◆ **PROBLEM DESCRIPTION**
Reproduce the lines of the listing exactly, beginning at the top, until the line with "At the ML-r2SCAN+rVV10" has been reproduced too.

◆ **EXERCISE MATERIALS**
★ ★ ★ ★ ★

According to ML-r2SCAN+rVV10 and r2SCAN, triclinic MoO3Cl in P1, triclinic has an electron polaron mass of 2.34 m_e.
At the ML-r2SCAN+rVV10 and r2SCAN level, orthorhombic ZnMg3DyK3Se3S4 in Cmcm, orthorhombic shows an electron polaron mass of 0.88 m_e.
At the ML-r2SCAN level, tetragonal BiNaOS in P4/nmm, tetragonal shows an electron polaron mass of 0.400 m_e.
According to ML-r2SCAN, cubic Li4Mg3P3O12Br in P-43n, cubic has an electron polaron mass of 0.85 m_e.
At the ML-r2SCAN level, KLaO2 in Cccm shows an electron polaron mass of 1.08 m_e.
According to ML-r2SCAN+rVV10 and r2SCAN, CaSr2As2 in P-3m1 has an electron polaron mass of 0.58 m_e.
According to ML-r2SCAN, hexagonal TlMgCO3F in P-62m, hexagonal has an electron polaron mass of 2.09 m_e.
According to ML-r2SCAN, Sr3Ge6O9N4 in P3 has an electron polaron mass of 0.61 m_e.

Values estimated by a neural network for materials that may not exist (not calculations):

When FeZrO3 (P1, #1) is calculated with ML-r2SCAN+U (remark: without LO-TO splitting), the highest-frequency Γ mode without LO–TO splitting is 667 1/cm. We ran ML-r2SCAN+rVV10 with HSE06 band edges on AlGaN2 (110) [Pmc21] [wurtzite (10-10)]/NaBr (100) [Fm-3m] and found that its valence band offset ΔE_v (positive if lower in NaBr) is 1.01 eV.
ZrTe2(0001)/Sb2Se3(100) interface by ML-r2SCAN+rVV10 with HSE06 band edges -> valence band offset ΔEv (positive if lower in Sb2Se3) 0.27 eV
KCu3Te2 (space group C2/m, monoclinic), copper-site zinc (Zn_Cu) by ML-r2SCAN with HSE06 band edges (remark: further charges may be stable) -> (0/1-) defect level above the top of the valence band 0.92 eV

# Surrogate-model predictions for known or invented materials

GaAs/Al<sub>0.75</sub>Ga<sub>0.25</sub>As<sub>0.875</sub>P<sub>0.125</sub> interface, (110) orientation, at the in-plane lattice constant of GaAs by ML-HSE06+SOC (remark: this method failed a lab check) => conduction band step from GaAs to Al<sub>0.75</sub>Ga<sub>0.25</sub>As<sub>0.875</sub>P<sub>0.125</sub> 0.18 eV
In0.0625Al0.125Ga0.8125As/AlP on AlAs(001) by ML-HSE06+SOC (remark: this method failed a lab check) => conduction band step from In<sub>0.0625</sub>Al<sub>0.125</sub>Ga<sub>0.8125</sub>As to AlP -0.33 eV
A fitted model's guesses for materials that may not exist (not simulated directly).

| formula | symmetry | method | average electron effective mass [m0] |
|---|---|---|---|
| Ca$_2$ISb | R-3m | ML-r2SCAN+rVV10 | 0.43 |
| RaPb3O4 | P-62c | ML-r²SCAN | 0.45 |
| Ba$_4$Br$_4$Ge | C2/m | ML-r2SCAN+rVV10 | 0.52 |
| Ge$_2$I$_6$Sn | Fdd2 | ML-r2SCAN+rVV10 | 0.47 |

Compound; Symmetry; Method; Result
Ca2BiPbO6; Cmc2_1; ML-r²SCAN+U shifted to the HSE06 gap; onset of direct absorption at 1 per μm 1.21 eV
RbHo3PN4O3; P1; ML-r²SCAN+U and PBEsol+U; largest clamped film e31f 0.49 C/m²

{"formula": "InCrF6", "sg": "R-3, no. 148", "xc": "ML-r2SCAN+U", "universal anisotropic index": 4}
{"formula": "Cu2PdS4", "sg": "Fd-3m", "xc": "ML-r2SCAN meta-GGA", "universal anisotropic index": 0.4}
Surrogate-model predictions for possibly hypothetical materials (not first-principles results)

ML-r²SCAN gives Ti2V4CoAl3 (R-3m) a Debye temperature from the mean phonon frequency of 453 K.

ML-r²SCAN predicts that MgAl<sub>2</sub>N<sub>2</sub> (R-3m) has a Debye temperature from the mean phonon frequency of 827 K.

ML-r²SCAN predicts that InZnRhO<sub>4</sub> (Imma) has a Debye temperature from the mean phonon frequency of 679 K.

ML-r²SCAN predicts that ScCuO<sub>3</sub> (Pnma) has a Debye temperature from the mean phonon frequency of 714 K.

ML-r²SCAN predicts that PtSnGa (P2<sub>1</sub>3) has a Debye temperature from the mean phonon frequency of 239 K.

ML-r2SCAN+rVV10 predicts that ZnMn<sub>3</sub>Se<sub>4</sub> (Pmn2<sub>1</sub>) has a Debye temperature from the mean phonon frequency of 290 K.

ML-r2SCAN+U predicts that YPO<sub>3</sub> (C2/c) has a Debye temperature from the mean phonon frequency of 780 K.

ML-r²SCAN gives Cd<sub>2</sub>PAt (I-42d) a Debye temperature from the mean phonon frequency of 250 K.

ML-r2SCAN+U predicts that Y<sub>2</sub>Co(SO<sub>4</sub>)<sub>2</sub>(MnO<sub>3</sub>)<sub>2</sub> (P-1) has a Debye temperature from the mean phonon frequency of 861 K.

ML-r²SCAN gives Tl2SrNb6Cl18 (R-3) a Debye temperature from the mean phonon frequency of 344 K.

ML-r2SCAN+rVV10 predicts that C<sub>5</sub>H<sub>4</sub>MnN<sub>3</sub>O (Pnma) has a Debye temperature from the mean phonon frequency of 1778 K.

ML-r2SCAN+rVV10 predicts that Sr<sub>2</sub>ZnCuAs<sub>2</sub>Au<sub>2</sub> (P-31m) has a Debye temperature from the mean phonon frequency of 216 K.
# Machine-learning estimates for known or invented materials

ML-r2SCAN+rVV10 run on Cu2Tl4Pu2Te7 (space group R-3m) finished: mean imaginary dielectric constant ε₂ due to interband transitions at wavelengths of 800 to 2500 nm = 6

Approximate values from a learned model (not calculations):

When InLiNb3Rh3Sn4 (space group Imma) (temperature: 300) is calculated with ML-r2SCAN, the isotropic average of the lattice thermal conductivity tensor at 300 K without isotopic disorder (phonon Boltzmann equation, r2SCAN meta-GGA) is 6.9 W m⁻¹ K⁻¹. We ran ML-r2SCAN+rVV10 on CaSe4Y2 (space group I-42d) (at 300 K) and found that its lattice thermal conductivity κ_l in the absence of isotopic disorder is 1.41 W m⁻¹ K⁻¹. When CsSmS2 (space group R-3m) is calculated with ML-r2SCAN, the isotropic average of the lattice thermal conductivity tensor at 300 K without isotopic disorder (phonon Boltzmann equation, r2SCAN meta-GGA) is 3.3 W m⁻¹ K⁻¹. When Al3AsB3La9MgSe22 (space group P2_1/c) (temperature: 300) is calculated with ML-r2SCAN, the isotropic average of the lattice thermal conductivity tensor at 300 K without isotopic disorder (phonon Boltzmann equation, r2SCAN meta-GGA) is 0.74 W m⁻¹ K⁻¹. When ordered MgS0.5Se0.5 (space group I-42d) (at 300 K) is calculated with ML-r2SCAN+rVV10, the lattice thermal conductivity κ_l in the absence of isotopic disorder is 14.9 W m⁻¹ K⁻¹. When AuO2Y (space group P2/c) (temperature: 300) is calculated with ML-r2SCAN+rVV10, the isotropic average of the lattice thermal conductivity tensor at 300 K without isotopic disorder (phonon Boltzmann equation, r2SCAN meta-GGA) is 7.9 W m⁻¹ K⁻¹. We ran ML-r2SCAN on MgNa4P14 (space group P1) (temperature: 300) and found that its isotropic average of the lattice thermal conductivity tensor at 300 K without isotopic disorder (phonon Boltzmann equation, r2SCAN meta-GGA) is 0.41 W m⁻¹ K⁻¹. We ran ML-r2SCAN on AlFrH8N4 (space group P4/n) (at 300 K) and found that its lattice thermal conductivity κ_l in the absence of isotopic disorder is 1.59 W m⁻¹ K⁻¹.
- La$_{4}$Co$_{2}$Sn in P$\bar{4}$: ML-DFT (r2SCAN) shear modulus 17 GPa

compound & space group & functional & m*$_{DOS}$ (electrons) [m_e] \\
\hline
C$_{24}$H$_{16}$Co$_{2}$N$_{18}$ & #2 & ML-r2SCAN+rVV10 & 10 \\
C$_{4}$H$_{14}$Br$_{4}$CoF$_{2}$ & #217 & ML-r2SCAN+rVV10 & 19 \\
BaGe(AsO$_{4}$)$_{2}$ & #2 & ML-r2SCAN & 0.5 \\
RbTlSiSe3 & C2/m & ML-r2SCAN+rVV10 & 1.3 \\
CsK$_{2}$Ga$_{9}$ & #119 & ML-r2SCAN & 0.8 \\
SrBe3SnN4 & Cm & ML-r2SCAN & 0.4 \\
CsYO2 & C2/c & ML-r2SCAN & 0.6 \\
Fr$_{2}$Rb$_{3}$H$_{5}$ & #12 & ML-r2SCAN+rVV10 & 0.8 \\
C$_{10}$H$_{12}$ClNO & #2 & ML-r2SCAN+rVV10 & 6 \\
CaSrO2 & Pmmn & ML-r2SCAN+U & 1.0 \\
KBaCoO$_{3}$ & #12 & ML-r2SCAN & 15 \\
Zn$_{13}$Te$_{10}$Se$_{3}$ & #216 & ML-r2SCAN+rVV10 & 0.13 \\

A fitted model's guesses for materials that may not exist (not first-principles results):

## LaLu3Se6 (space group P21/m)
ML-DFT (r2SCAN) results
mean electron mass: 0.63 m_e

## Bi6WO12 (space group R-3), H at an interstitial site
ML-DD-RSH-CAM results
remark: further charges may be stable
transition level above valence band (0/-1): 3.56 eV

## glassy Si0.54Pb0.4Sr0.06Ox
ML-r²SCAN with HSE06's shift results
remark: a learned potential made the glass; this method failed a lab check
predicted Tauc gap: 4.07 eV

## Ca-doped Co at 400 K
ML-DFT (r2SCAN) results
free energy of segregation to grain boundaries: -1.51 eV

## Pt(111)/TaB(111)
ML-r²SCAN+rVV10 results
remark: this method failed a lab check
work of separation: 5.00 J/m²

## GaSb/In0.5625Al0.4375As0.9375P0.0625 heterojunction, strained to InP (110)
ML-HSE06 + SOC results
remark: this method failed a lab check
hole barrier from the first layer into the second: 1.16 eV

## Ga2SeS (space group P-3m1)
ML-GW (G0W0@r²SCAN) results
predicted band gap: 2.60 eV

## RbSi3BP4 (space group P21/m), temperature: 300
ML-DFT (r2SCAN) results
mean lattice thermal conductivity with one isotope of each element at 300 K by the Boltzmann equation in r2SCAN: 4.8 W/(m K)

Estimates, from a fitted model

ML-estimated volume per atom [Å³]:
KCo2Se1.8O0.2: 20
TiK4O4 (P-1): 19.1
Na6VO8: 12.8
Hf3Cu4Si2: 15.2
Ca2PbF6 (Immm, No. 71): 14.6
ordered CdSe1.5S4.5: 24
LiSrKF6: 14.1
Ga2Fe2Bi2S9: 22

★ ★ ★ ★ ★

◆ **RESPONSE**
According to ML-r2SCAN+rVV10 and r2SCAN, triclinic MoO3Cl in P1, triclinic has an electron polaron mass of 2.34 m_e.
At the ML-r2SCAN+rVV10 and r2SCAN level, orthorhombic ZnMg3DyK3Se3S4 in Cmcm, orthorhombic shows an electron polaron mass of 0.88 m_e.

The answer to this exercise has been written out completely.